* _What to produce_
Output all of the records again, exactly as written.

* _Available data_
Properties predicted by machine learning for known or invented materials

With ML-r²SCAN, we obtain for Cs4HgAs2 in R-3m an electronic permittivity of 4.95.
Calculations on Cs2CdP2O7 in Pnma with ML-r²SCAN yield a static permittivity of 6.9.
With ML-r²SCAN with HSE06 band edges, we obtain for carbon replacing phosphorus in MgP2 in P43212 (remark: further charges may be stable) a transition level above valence band (0/-1) of 1.02 eV.
With ML-HSE06+SOC, we obtain for the Ga0.25In0.75As/Zn0.25Cd0.5Mg0.25Se interface on a (110) InP substrate (remark: this method failed a lab check) an electron barrier from the first layer into the second of 0.42 eV.
With ML-r²SCAN, we obtain for Hf9Ga3Bi4Rh2 in P-62m a bulk modulus of 117 GPa.
With ML-GGA-PBEsol, we obtain for the (010) Sn5HfSe4 surface in Immm a work function of 3.97 eV.
Calculations on KReO4 in I41/a with ML-r²SCAN yield an energy of formation of -2.02 eV/atom.
Calculations on Nd7Tl7ZnB2Se18 in P-1 with ML-HSE yield an electronic permittivity of 7.27.
Calculations on Mg5Ga3Ni2Sn3 in R3 with ML-r²SCAN (remark: without LO-TO splitting) yield a top optical phonon of 263 cm-1.
With ML-HSE, we obtain for arsenic replacing selenium in TeSe5 in C2 (remark: further charges may be stable) a transition level above valence band (0/-1) of 0.40 eV.
Calculations on ZnAg4PoSe2S2 in P-42m with ML-r²SCAN+rVV10 yield a bulk modulus of 58 GPa.
Calculations on amorphous silicon hafnium boron oxide (Si0.57Hf0.31B0.12O1.94) with ML-r²SCAN (remark: a learned potential made the glass) yield a static dielectric constant of 6.60.
Calculations on BaPdSnS4 in I4/mcm with ML-r²SCAN+rVV10 yield a mean electron mass of 0.63 m_e.
With ML-r²SCAN, we obtain for a neutral N vacancy in Mg3Sc10N12 in R3 (N-rich) a defect formation energy of 2.94 eV.
Calculations on AlOF in P4/nmm with ML-r²SCAN yield an electronic permittivity of 2.45.
With ML-r²SCAN, we obtain for Ag4HgP12 in P21/c a shear modulus of 29.2 GPa.
Calculations on RbBeRhSe3 in Cmcm with ML-HSE yield a predicted band gap of 1.23 eV.
With ML-r²SCAN, we obtain for the (01-12) BaMnP2S8 surface in P-3 a surface energy of 0.29 J/m2.
With ML-r²SCAN, we obtain for the (010) Ra2ZnP2 surface in Cc a surface energy of 0.53 J/m2.
Calculations on MgMnAl4Se8 in P-4 with ML-r²SCAN yield a bulk modulus of 38.7 GPa.
With ML-r²SCAN, we obtain for a-ZrO2 with a Sr3Mo overlayer (remark: a learned potential made the glass) a unrelaxed work of separation of 3.12 J/m².
With ML-HSE, we obtain for the (001) surface of SiSeO4 in Pnma (from the bulk band edges) an ionization energy of 9.05 eV.
With ML-r²SCAN, we obtain for tilasite (MgCa(AsO4)F) a mean electron mass of 0.49 m_e.
With ML-r²SCAN, we obtain for Ca5Hf3Ge6TiTeO28 in Pm a predicted band gap of 3.12 eV.
With ML-HSE, we obtain for the (100) NaPrGeO4 surface in P4/nmm (from the bulk band edges) (remark: 4f levels left out) an ionization energy of 6.28 eV.
With ML-r²SCAN+rVV10, we obtain for single-layer WS2 contacted by AuIn2(111) a unrelaxed work of separation of 0.40 J/m².
Calculations on YC2 on AlSb(001) with ML-r²SCAN with HSE06 band edges (remark: this method failed a lab check) yield an electron barrier of 0.71 eV.
Calculations on a film of Na(110) (Im-3m) on BaO2H2(001) (P21/c) with ML-r²SCAN+rVV10 with HSE06 band edges (remark: this method failed a lab check) yield an electron barrier of 1.66 eV.
With ML-r²SCAN, we obtain for the (11-21) LaIn3Pd2 surface in P6/mmm a work function of 3.93 eV.
Calculations on amorphous Ta96Si4 oxide with ML-r²SCAN+rVV10 (remark: a learned potential made the glass) yield a formation energy of -3.02 eV/atom.
Calculations on Yb7LuCu8W14O31 in P21 with ML-r²SCAN+U yield a bulk modulus of 168 GPa.
With ML-r²SCAN, we obtain for pyrope garnet Mg3Al2Si3O12 (remark: without LO-TO splitting) a top optical phonon of 1051 cm-1.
# Values estimated by a neural network

When Zn₃O₂Cl₂ [P2₁/c] is calculated with ML-r²SCAN, the static εr is 10.
We ran ML-r²SCAN on Tm₄Al₄C₉ [P-42₁m] and found that its static εr is 25.
When Ba2V3O9 [P21] is calculated with ML-PBEsol+U, the static εr is 14.
We ran ML-r2SCANh on Y2CdTiO6 [P21/c] and found that its static εr is 31.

{"formula": "Ni3S2(10-11)/WO3(001) interface", "xc": "ML-r²SCAN+rVV10", "remark": "this method failed a lab check", "work of separation [J/m²]": 0.60}
{"formula": "Na2Te(111)/trigonal Pr2O3(0001) heterostructure", "xc": "ML-r²SCAN+rVV10 with HSE06 band edges", "remark": "4f levels left out", "valence offset (film less substrate) [eV]": 1.62}
{"formula": "N3Si3W4Y2", "sg": "C2/c, no. 15", "xc": "ML-r2SCAN meta-GGA", "plasma frequency [eV]": 2.25}
{"formula": "amorphous Ga0.05Ge0.1Sb0.24Te0.61", "xc": "ML-r²SCAN with HSE06's shift", "remark": "a learned potential made the glass; this method failed a lab check", "predicted Tauc gap [eV]": 0.65}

* _Reply_
Properties predicted by machine learning for known or invented materials

With ML-r²SCAN, we obtain for Cs4HgAs2 in R-3m an electronic permittivity of 4.95.
Calculations on Cs2CdP2O7 in Pnma with ML-r²SCAN yield a static permittivity of 6.9.
With ML-r²SCAN with HSE06 band edges, we obtain for carbon replacing phosphorus in MgP2 in P43212 (remark: further charges may be stable) a transition level above valence band (0/-1) of 1.02 eV.
With ML-HSE06+SOC, we obtain for the Ga0.25In0.75As/Zn0.25Cd0.5Mg0.25Se interface on a (110) InP substrate (remark: this method failed a lab check) an electron barrier from the first layer into the second of 0.42 eV.
With ML-r²SCAN, we obtain for Hf9Ga3Bi4Rh2 in P-62m a bulk modulus of 117 GPa.
With ML-GGA-PBEsol, we obtain for the (010) Sn5HfSe4 surface in Immm a work function of 3.97 eV.
Calculations on KReO4 in I41/a with ML-r²SCAN yield an energy of formation of -2.02 eV/atom.
Calculations on Nd7Tl7ZnB2Se18 in P-1 with ML-HSE yield an electronic permittivity of 7.27.
Calculations on Mg5Ga3Ni2Sn3 in R3 with ML-r²SCAN (remark: without LO-TO splitting) yield a top optical phonon of 263 cm-1.
With ML-HSE, we obtain for arsenic replacing selenium in TeSe5 in C2 (remark: further charges may be stable) a transition level above valence band (0/-1) of 0.40 eV.
Calculations on ZnAg4PoSe2S2 in P-42m with ML-r²SCAN+rVV10 yield a bulk modulus of 58 GPa.
Calculations on amorphous silicon hafnium boron oxide (Si0.57Hf0.31B0.12O1.94) with ML-r²SCAN (remark: a learned potential made the glass) yield a static dielectric constant of 6.60.
Calculations on BaPdSnS4 in I4/mcm with ML-r²SCAN+rVV10 yield a mean electron mass of 0.63 m_e.
With ML-r²SCAN, we obtain for a neutral N vacancy in Mg3Sc10N12 in R3 (N-rich) a defect formation energy of 2.94 eV.
Calculations on AlOF in P4/nmm with ML-r²SCAN yield an electronic permittivity of 2.45.
With ML-r²SCAN, we obtain for Ag4HgP12 in P21/c a shear modulus of 29.2 GPa.
Calculations on RbBeRhSe3 in Cmcm with ML-HSE yield a predicted band gap of 1.23 eV.
With ML-r²SCAN, we obtain for the (01-12) BaMnP2S8 surface in P-3 a surface energy of 0.29 J/m2.
With ML-r²SCAN, we obtain for the (010) Ra2ZnP2 surface in Cc a surface energy of 0.53 J/m2.
Calculations on MgMnAl4Se8 in P-4 with ML-r²SCAN yield a bulk modulus of 38.7 GPa.
With ML-r²SCAN, we obtain for a-ZrO2 with a Sr3Mo overlayer (remark: a learned potential made the glass) a unrelaxed work of separation of 3.12 J/m².
With ML-HSE, we obtain for the (001) surface of SiSeO4 in Pnma (from the bulk band edges) an ionization energy of 9.05 eV.
With ML-r²SCAN, we obtain for tilasite (MgCa(AsO4)F) a mean electron mass of 0.49 m_e.
With ML-r²SCAN, we obtain for Ca5Hf3Ge6TiTeO28 in Pm a predicted band gap of 3.12 eV.
With ML-HSE, we obtain for the (100) NaPrGeO4 surface in P4/nmm (from the bulk band edges) (remark: 4f levels left out) an ionization energy of 6.28 eV.
With ML-r²SCAN+rVV10, we obtain for single-layer WS2 contacted by AuIn2(111) a unrelaxed work of separation of 0.40 J/m².
Calculations on YC2 on AlSb(001) with ML-r²SCAN with HSE06 band edges (remark: this method failed a lab check) yield an electron barrier of 0.71 eV.
Calculations on a film of Na(110) (Im-3m) on BaO2H2(001) (P21/c) with ML-r²SCAN+rVV10 with HSE06 band edges (remark: this method failed a lab check) yield an electron barrier of 1.66 eV.
With ML-r²SCAN, we obtain for the (11-21) LaIn3Pd2 surface in P6/mmm a work function of 3.93 eV.
Calculations on amorphous Ta96Si4 oxide with ML-r²SCAN+rVV10 (remark: a learned potential made the glass) yield a formation energy of -3.02 eV/atom.
Calculations on Yb7LuCu8W14O31 in P21 with ML-r²SCAN+U yield a bulk modulus of 168 GPa.
With ML-r²SCAN, we obtain for pyrope garnet Mg3Al2Si3O12 (remark: without LO-TO splitting) a top optical phonon of 1051 cm-1.
# Values estimated by a neural network

When Zn₃O₂Cl₂ [P2₁/c] is calculated with ML-r²SCAN, the static εr is 10.
We ran ML-r²SCAN on Tm₄Al₄C₉ [P-42₁m] and found that its static εr is 25.
When Ba2V3O9 [P21] is calculated with ML-PBEsol+U, the static εr is 14.
We ran ML-r2SCANh on Y2CdTiO6 [P21/c] and found that its static εr is 31.

{"formula": "Ni3S2(10-11)/WO3(001) interface", "xc": "ML-r²SCAN+rVV10", "remark": "this method failed a lab check", "work of separation [J/m²]": 0.60}
{"formula": "Na2Te(111)/trigonal Pr2O3(0001) heterostructure", "xc": "ML-r²SCAN+rVV10 with HSE06 band edges", "remark": "4f levels left out", "valence offset (film less substrate) [eV]": 1.62}
{"formula": "N3Si3W4Y2", "sg": "C2/c, no. 15", "xc": "ML-r2SCAN meta-GGA", "plasma frequency [eV]": 2.25}
{"formula": "amorphous Ga0.05Ge0.1Sb0.24Te0.61", "xc": "ML-r²SCAN with HSE06's shift", "remark": "a learned potential made the glass; this method failed a lab check", "predicted Tauc gap [eV]": 0.65}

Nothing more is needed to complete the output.